Task:
Word for word, copy each record that comes after this.
Start of Records
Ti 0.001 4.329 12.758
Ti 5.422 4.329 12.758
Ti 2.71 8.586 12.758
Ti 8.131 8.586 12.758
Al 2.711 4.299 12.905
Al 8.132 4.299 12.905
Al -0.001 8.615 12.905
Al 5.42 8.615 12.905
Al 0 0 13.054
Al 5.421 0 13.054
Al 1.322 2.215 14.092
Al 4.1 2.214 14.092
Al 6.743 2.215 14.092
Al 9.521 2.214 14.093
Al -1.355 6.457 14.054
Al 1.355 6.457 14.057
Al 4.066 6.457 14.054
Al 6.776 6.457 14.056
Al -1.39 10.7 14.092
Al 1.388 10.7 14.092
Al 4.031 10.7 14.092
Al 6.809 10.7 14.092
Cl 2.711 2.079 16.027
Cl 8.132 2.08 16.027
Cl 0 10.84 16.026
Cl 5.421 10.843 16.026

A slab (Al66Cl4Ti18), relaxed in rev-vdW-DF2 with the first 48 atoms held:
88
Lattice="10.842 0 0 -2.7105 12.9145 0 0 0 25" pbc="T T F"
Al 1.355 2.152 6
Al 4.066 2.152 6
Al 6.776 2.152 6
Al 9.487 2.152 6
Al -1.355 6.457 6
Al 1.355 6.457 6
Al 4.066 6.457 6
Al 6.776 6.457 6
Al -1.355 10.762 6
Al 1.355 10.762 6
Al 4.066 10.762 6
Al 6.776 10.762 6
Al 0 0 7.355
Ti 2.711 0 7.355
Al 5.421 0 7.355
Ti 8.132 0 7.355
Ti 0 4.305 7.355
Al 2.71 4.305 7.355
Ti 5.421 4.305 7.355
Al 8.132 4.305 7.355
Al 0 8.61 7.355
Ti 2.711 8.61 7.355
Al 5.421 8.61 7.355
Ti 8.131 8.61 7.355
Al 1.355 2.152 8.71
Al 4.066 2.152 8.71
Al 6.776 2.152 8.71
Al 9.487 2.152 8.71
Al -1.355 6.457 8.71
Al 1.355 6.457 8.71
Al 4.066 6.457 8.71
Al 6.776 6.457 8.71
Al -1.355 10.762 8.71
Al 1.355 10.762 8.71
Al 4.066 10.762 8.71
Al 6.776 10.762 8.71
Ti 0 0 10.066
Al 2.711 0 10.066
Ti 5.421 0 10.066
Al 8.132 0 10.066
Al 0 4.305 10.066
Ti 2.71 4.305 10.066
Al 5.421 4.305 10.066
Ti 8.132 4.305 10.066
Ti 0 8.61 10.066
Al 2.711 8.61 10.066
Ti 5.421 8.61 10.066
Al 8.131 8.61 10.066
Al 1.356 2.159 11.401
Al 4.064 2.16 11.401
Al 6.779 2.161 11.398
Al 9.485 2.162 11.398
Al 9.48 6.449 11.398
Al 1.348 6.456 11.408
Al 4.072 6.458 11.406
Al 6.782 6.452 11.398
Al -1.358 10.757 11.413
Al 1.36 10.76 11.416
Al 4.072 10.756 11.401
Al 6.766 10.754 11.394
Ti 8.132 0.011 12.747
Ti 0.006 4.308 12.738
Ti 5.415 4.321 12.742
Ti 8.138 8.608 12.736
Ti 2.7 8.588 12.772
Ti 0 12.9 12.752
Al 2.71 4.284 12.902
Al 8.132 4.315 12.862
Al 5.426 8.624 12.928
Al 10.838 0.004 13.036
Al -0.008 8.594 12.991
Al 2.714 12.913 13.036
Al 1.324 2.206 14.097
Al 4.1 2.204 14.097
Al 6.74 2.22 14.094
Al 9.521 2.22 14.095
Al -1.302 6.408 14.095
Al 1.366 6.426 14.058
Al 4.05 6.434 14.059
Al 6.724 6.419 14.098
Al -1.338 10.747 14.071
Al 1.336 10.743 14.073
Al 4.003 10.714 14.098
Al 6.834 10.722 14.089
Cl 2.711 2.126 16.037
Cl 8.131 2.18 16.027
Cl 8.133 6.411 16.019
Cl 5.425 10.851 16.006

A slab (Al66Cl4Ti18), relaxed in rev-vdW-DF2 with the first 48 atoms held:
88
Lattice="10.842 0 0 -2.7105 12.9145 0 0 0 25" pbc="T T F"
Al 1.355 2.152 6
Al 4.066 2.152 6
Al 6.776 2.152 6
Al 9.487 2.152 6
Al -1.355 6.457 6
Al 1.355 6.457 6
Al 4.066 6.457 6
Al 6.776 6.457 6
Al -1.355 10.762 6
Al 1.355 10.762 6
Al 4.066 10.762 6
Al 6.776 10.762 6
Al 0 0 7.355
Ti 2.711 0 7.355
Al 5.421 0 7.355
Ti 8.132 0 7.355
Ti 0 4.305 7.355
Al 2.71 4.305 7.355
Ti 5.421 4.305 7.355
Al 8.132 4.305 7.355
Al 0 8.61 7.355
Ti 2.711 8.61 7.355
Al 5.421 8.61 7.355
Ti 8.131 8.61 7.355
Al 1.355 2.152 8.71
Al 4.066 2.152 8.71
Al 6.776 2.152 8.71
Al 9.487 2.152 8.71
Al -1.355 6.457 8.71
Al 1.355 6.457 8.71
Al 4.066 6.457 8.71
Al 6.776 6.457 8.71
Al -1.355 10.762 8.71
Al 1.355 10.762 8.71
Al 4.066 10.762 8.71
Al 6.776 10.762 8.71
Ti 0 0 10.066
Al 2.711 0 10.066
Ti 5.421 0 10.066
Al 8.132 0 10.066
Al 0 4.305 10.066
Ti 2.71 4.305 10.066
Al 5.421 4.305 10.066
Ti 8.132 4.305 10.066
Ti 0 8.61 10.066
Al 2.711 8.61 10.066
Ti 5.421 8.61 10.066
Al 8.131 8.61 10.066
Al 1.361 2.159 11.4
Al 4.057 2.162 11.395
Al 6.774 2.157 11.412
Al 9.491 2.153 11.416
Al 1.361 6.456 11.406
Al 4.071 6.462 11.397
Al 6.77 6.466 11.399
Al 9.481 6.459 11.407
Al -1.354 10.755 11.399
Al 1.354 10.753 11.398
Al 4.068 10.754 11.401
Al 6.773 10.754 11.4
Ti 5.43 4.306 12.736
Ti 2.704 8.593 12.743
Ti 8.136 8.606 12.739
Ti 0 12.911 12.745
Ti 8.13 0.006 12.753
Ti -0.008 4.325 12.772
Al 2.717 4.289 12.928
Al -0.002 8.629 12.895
End of Records
Answer below:
Ti 0.001 4.329 12.758
Ti 5.422 4.329 12.758
Ti 2.71 8.586 12.758
Ti 8.131 8.586 12.758
Al 2.711 4.299 12.905
Al 8.132 4.299 12.905
Al -0.001 8.615 12.905
Al 5.42 8.615 12.905
Al 0 0 13.054
Al 5.421 0 13.054
Al 1.322 2.215 14.092
Al 4.1 2.214 14.092
Al 6.743 2.215 14.092
Al 9.521 2.214 14.093
Al -1.355 6.457 14.054
Al 1.355 6.457 14.057
Al 4.066 6.457 14.054
Al 6.776 6.457 14.056
Al -1.39 10.7 14.092
Al 1.388 10.7 14.092
Al 4.031 10.7 14.092
Al 6.809 10.7 14.092
Cl 2.711 2.079 16.027
Cl 8.132 2.08 16.027
Cl 0 10.84 16.026
Cl 5.421 10.843 16.026

A slab (Al66Cl4Ti18), relaxed in rev-vdW-DF2 with the first 48 atoms held:
88
Lattice="10.842 0 0 -2.7105 12.9145 0 0 0 25" pbc="T T F"
Al 1.355 2.152 6
Al 4.066 2.152 6
Al 6.776 2.152 6
Al 9.487 2.152 6
Al -1.355 6.457 6
Al 1.355 6.457 6
Al 4.066 6.457 6
Al 6.776 6.457 6
Al -1.355 10.762 6
Al 1.355 10.762 6
Al 4.066 10.762 6
Al 6.776 10.762 6
Al 0 0 7.355
Ti 2.711 0 7.355
Al 5.421 0 7.355
Ti 8.132 0 7.355
Ti 0 4.305 7.355
Al 2.71 4.305 7.355
Ti 5.421 4.305 7.355
Al 8.132 4.305 7.355
Al 0 8.61 7.355
Ti 2.711 8.61 7.355
Al 5.421 8.61 7.355
Ti 8.131 8.61 7.355
Al 1.355 2.152 8.71
Al 4.066 2.152 8.71
Al 6.776 2.152 8.71
Al 9.487 2.152 8.71
Al -1.355 6.457 8.71
Al 1.355 6.457 8.71
Al 4.066 6.457 8.71
Al 6.776 6.457 8.71
Al -1.355 10.762 8.71
Al 1.355 10.762 8.71
Al 4.066 10.762 8.71
Al 6.776 10.762 8.71
Ti 0 0 10.066
Al 2.711 0 10.066
Ti 5.421 0 10.066
Al 8.132 0 10.066
Al 0 4.305 10.066
Ti 2.71 4.305 10.066
Al 5.421 4.305 10.066
Ti 8.132 4.305 10.066
Ti 0 8.61 10.066
Al 2.711 8.61 10.066
Ti 5.421 8.61 10.066
Al 8.131 8.61 10.066
Al 1.356 2.159 11.401
Al 4.064 2.16 11.401
Al 6.779 2.161 11.398
Al 9.485 2.162 11.398
Al 9.48 6.449 11.398
Al 1.348 6.456 11.408
Al 4.072 6.458 11.406
Al 6.782 6.452 11.398
Al -1.358 10.757 11.413
Al 1.36 10.76 11.416
Al 4.072 10.756 11.401
Al 6.766 10.754 11.394
Ti 8.132 0.011 12.747
Ti 0.006 4.308 12.738
Ti 5.415 4.321 12.742
Ti 8.138 8.608 12.736
Ti 2.7 8.588 12.772
Ti 0 12.9 12.752
Al 2.71 4.284 12.902
Al 8.132 4.315 12.862
Al 5.426 8.624 12.928
Al 10.838 0.004 13.036
Al -0.008 8.594 12.991
Al 2.714 12.913 13.036
Al 1.324 2.206 14.097
Al 4.1 2.204 14.097
Al 6.74 2.22 14.094
Al 9.521 2.22 14.095
Al -1.302 6.408 14.095
Al 1.366 6.426 14.058
Al 4.05 6.434 14.059
Al 6.724 6.419 14.098
Al -1.338 10.747 14.071
Al 1.336 10.743 14.073
Al 4.003 10.714 14.098
Al 6.834 10.722 14.089
Cl 2.711 2.126 16.037
Cl 8.131 2.18 16.027
Cl 8.133 6.411 16.019
Cl 5.425 10.851 16.006

A slab (Al66Cl4Ti18), relaxed in rev-vdW-DF2 with the first 48 atoms held:
88
Lattice="10.842 0 0 -2.7105 12.9145 0 0 0 25" pbc="T T F"
Al 1.355 2.152 6
Al 4.066 2.152 6
Al 6.776 2.152 6
Al 9.487 2.152 6
Al -1.355 6.457 6
Al 1.355 6.457 6
Al 4.066 6.457 6
Al 6.776 6.457 6
Al -1.355 10.762 6
Al 1.355 10.762 6
Al 4.066 10.762 6
Al 6.776 10.762 6
Al 0 0 7.355
Ti 2.711 0 7.355
Al 5.421 0 7.355
Ti 8.132 0 7.355
Ti 0 4.305 7.355
Al 2.71 4.305 7.355
Ti 5.421 4.305 7.355
Al 8.132 4.305 7.355
Al 0 8.61 7.355
Ti 2.711 8.61 7.355
Al 5.421 8.61 7.355
Ti 8.131 8.61 7.355
Al 1.355 2.152 8.71
Al 4.066 2.152 8.71
Al 6.776 2.152 8.71
Al 9.487 2.152 8.71
Al -1.355 6.457 8.71
Al 1.355 6.457 8.71
Al 4.066 6.457 8.71
Al 6.776 6.457 8.71
Al -1.355 10.762 8.71
Al 1.355 10.762 8.71
Al 4.066 10.762 8.71
Al 6.776 10.762 8.71
Ti 0 0 10.066
Al 2.711 0 10.066
Ti 5.421 0 10.066
Al 8.132 0 10.066
Al 0 4.305 10.066
Ti 2.71 4.305 10.066
Al 5.421 4.305 10.066
Ti 8.132 4.305 10.066
Ti 0 8.61 10.066
Al 2.711 8.61 10.066
Ti 5.421 8.61 10.066
Al 8.131 8.61 10.066
Al 1.361 2.159 11.4
Al 4.057 2.162 11.395
Al 6.774 2.157 11.412
Al 9.491 2.153 11.416
Al 1.361 6.456 11.406
Al 4.071 6.462 11.397
Al 6.77 6.466 11.399
Al 9.481 6.459 11.407
Al -1.354 10.755 11.399
Al 1.354 10.753 11.398
Al 4.068 10.754 11.401
Al 6.773 10.754 11.4
Ti 5.43 4.306 12.736
Ti 2.704 8.593 12.743
Ti 8.136 8.606 12.739
Ti 0 12.911 12.745
Ti 8.13 0.006 12.753
Ti -0.008 4.325 12.772
Al 2.717 4.289 12.928
Al -0.002 8.629 12.895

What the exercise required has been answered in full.